| TASK ITEM |
Read each line of the material and note whether it contains "functional". Give the number of such lines and nothing else.
+++++
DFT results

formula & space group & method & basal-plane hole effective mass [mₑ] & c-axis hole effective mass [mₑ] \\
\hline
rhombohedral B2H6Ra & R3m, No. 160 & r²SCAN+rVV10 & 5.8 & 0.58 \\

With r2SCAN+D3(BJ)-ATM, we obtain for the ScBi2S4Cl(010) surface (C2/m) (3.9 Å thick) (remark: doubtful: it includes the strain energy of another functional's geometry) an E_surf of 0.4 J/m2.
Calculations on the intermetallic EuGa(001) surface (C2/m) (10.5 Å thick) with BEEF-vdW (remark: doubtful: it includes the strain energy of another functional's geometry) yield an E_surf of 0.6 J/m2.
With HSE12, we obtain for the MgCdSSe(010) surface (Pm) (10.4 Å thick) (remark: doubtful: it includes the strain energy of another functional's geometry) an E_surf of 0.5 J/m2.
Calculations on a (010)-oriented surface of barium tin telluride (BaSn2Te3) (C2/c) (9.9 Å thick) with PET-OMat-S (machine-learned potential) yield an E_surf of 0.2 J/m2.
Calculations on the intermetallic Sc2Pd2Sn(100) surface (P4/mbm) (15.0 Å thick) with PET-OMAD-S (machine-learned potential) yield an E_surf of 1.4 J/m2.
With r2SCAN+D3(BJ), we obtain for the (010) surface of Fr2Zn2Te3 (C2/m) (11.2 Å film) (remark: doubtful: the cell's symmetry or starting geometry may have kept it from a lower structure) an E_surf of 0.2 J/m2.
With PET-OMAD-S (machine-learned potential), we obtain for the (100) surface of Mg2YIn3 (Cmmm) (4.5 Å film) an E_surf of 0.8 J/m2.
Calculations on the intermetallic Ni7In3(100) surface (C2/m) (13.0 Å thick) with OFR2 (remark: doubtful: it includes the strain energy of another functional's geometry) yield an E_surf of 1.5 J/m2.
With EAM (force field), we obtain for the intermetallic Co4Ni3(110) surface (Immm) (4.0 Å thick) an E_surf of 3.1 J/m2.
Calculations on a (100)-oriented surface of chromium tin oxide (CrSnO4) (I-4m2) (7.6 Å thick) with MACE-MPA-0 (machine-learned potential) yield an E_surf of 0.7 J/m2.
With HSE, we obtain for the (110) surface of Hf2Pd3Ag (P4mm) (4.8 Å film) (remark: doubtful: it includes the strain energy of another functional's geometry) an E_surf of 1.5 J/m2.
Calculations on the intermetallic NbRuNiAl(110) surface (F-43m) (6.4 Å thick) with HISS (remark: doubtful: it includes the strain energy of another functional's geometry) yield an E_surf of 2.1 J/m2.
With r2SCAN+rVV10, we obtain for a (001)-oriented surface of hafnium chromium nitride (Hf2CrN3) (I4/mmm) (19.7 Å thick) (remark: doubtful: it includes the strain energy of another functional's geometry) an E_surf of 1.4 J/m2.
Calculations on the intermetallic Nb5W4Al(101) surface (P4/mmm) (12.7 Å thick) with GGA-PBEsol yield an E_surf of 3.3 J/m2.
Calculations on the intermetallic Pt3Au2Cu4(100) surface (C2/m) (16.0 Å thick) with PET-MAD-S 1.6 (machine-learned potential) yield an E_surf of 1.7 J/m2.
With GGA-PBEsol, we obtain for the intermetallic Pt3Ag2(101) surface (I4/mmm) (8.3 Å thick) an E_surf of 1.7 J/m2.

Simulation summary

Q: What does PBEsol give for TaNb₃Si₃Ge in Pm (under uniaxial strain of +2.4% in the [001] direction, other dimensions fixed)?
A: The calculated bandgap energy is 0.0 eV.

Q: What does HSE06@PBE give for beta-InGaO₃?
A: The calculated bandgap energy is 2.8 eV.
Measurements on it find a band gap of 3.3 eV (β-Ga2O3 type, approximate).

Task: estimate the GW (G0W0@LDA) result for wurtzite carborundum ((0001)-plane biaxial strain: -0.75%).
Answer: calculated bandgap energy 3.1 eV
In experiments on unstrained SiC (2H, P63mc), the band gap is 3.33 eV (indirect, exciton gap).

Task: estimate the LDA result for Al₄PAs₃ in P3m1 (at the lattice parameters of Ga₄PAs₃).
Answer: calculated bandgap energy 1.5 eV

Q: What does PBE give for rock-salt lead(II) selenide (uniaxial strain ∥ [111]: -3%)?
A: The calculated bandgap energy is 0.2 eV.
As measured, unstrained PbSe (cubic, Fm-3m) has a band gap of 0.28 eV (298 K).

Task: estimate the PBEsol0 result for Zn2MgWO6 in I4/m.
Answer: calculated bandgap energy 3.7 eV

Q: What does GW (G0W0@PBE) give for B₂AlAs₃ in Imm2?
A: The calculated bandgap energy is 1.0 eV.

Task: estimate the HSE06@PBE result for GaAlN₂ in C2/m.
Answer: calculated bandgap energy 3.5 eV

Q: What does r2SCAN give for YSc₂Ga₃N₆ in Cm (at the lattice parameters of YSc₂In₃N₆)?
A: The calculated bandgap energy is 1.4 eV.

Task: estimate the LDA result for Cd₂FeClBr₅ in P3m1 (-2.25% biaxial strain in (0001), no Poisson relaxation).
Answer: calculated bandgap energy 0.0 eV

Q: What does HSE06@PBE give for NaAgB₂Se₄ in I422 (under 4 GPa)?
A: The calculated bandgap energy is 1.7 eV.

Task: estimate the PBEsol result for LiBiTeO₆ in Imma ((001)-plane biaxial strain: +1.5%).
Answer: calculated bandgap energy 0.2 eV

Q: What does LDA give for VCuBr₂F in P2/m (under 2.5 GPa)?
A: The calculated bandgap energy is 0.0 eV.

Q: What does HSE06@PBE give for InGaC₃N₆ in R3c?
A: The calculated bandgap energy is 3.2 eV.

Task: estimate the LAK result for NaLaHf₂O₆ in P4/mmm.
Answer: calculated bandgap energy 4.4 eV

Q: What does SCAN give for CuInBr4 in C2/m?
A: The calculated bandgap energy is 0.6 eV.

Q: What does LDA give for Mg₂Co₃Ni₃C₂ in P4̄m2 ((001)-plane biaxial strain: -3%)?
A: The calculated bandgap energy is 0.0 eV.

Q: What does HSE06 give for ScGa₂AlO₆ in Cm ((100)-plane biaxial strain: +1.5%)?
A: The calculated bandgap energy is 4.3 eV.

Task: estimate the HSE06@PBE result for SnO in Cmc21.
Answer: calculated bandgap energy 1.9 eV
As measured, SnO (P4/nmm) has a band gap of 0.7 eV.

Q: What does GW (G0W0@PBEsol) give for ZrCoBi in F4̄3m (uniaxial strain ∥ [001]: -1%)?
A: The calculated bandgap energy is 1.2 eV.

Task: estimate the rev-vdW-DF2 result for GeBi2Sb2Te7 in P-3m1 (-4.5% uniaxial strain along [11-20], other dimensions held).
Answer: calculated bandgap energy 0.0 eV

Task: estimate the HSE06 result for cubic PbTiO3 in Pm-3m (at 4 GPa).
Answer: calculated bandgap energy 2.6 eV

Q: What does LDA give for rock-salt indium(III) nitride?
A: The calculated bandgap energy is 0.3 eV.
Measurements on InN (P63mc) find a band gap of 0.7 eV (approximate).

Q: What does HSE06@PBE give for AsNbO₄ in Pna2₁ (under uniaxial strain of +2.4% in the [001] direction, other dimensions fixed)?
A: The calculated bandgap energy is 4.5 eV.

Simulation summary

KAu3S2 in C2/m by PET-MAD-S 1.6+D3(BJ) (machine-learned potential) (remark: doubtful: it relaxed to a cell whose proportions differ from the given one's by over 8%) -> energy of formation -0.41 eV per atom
+++++
| SOLVED EXERCISE |
7